**YOUR ASSIGNMENT**. Two lines in the data below mark the range: the one with "- wurtzite AlN" and the one with "- interstitial Hf". Return both, along with every line between them, exactly.
::::::::
Calculated properties

- α-Al$_2$O$_3$, Ge$_{\mathrm{Al}}$ defect: G₀W₀@r2SCAN + r2SCAN relaxation energies (remark: the host's gap may be too narrow; not converged with the cell's size; not checked against measurements) (-/+) CTL above the VBM 6.39 eV
- wurtzite AlN (P63mc), Hg on Al's site, net spin 1 μB at charge 0 and 0 μB at charge -1: HISS (remark: this method missed its lab check) (-/0) CTL above the VBM 1.59 eV, (-/0) CTL below the CBM 5.03 eV
- interstitial Hf inside the layer in free-standing monolayer 1T-HfS2: r2SCAN+rVV10 (remark: a carrier spreads over the cell; the same atoms are lower as another defect; such values missed their lab check) (0/+) CTL above the VBM 1.42 eV, (0/+) CTL below the CBM 0.21 eV, vacuum-referenced (+1/0) charge transition level -5.29 eV
- 4H-SiC (P63mc), Cu on Si's site, on the hexagonal site of Si, net spin 2 μB at charge -1 and 1 μB at charge -2: DD-r2SCAN (2-/-) CTL above the VBM 2.05 eV, (2-/-) CTL below the CBM 1.45 eV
::::::::
**OUTPUT OF THE TASK**.
- wurtzite AlN (P63mc), Hg on Al's site, net spin 1 μB at charge 0 and 0 μB at charge -1: HISS (remark: this method missed its lab check) (-/0) CTL above the VBM 1.59 eV, (-/0) CTL below the CBM 5.03 eV
- interstitial Hf inside the layer in free-standing monolayer 1T-HfS2: r2SCAN+rVV10 (remark: a carrier spreads over the cell; the same atoms are lower as another defect; such values missed their lab check) (0/+) CTL above the VBM 1.42 eV, (0/+) CTL below the CBM 0.21 eV, vacuum-referenced (+1/0) charge transition level -5.29 eV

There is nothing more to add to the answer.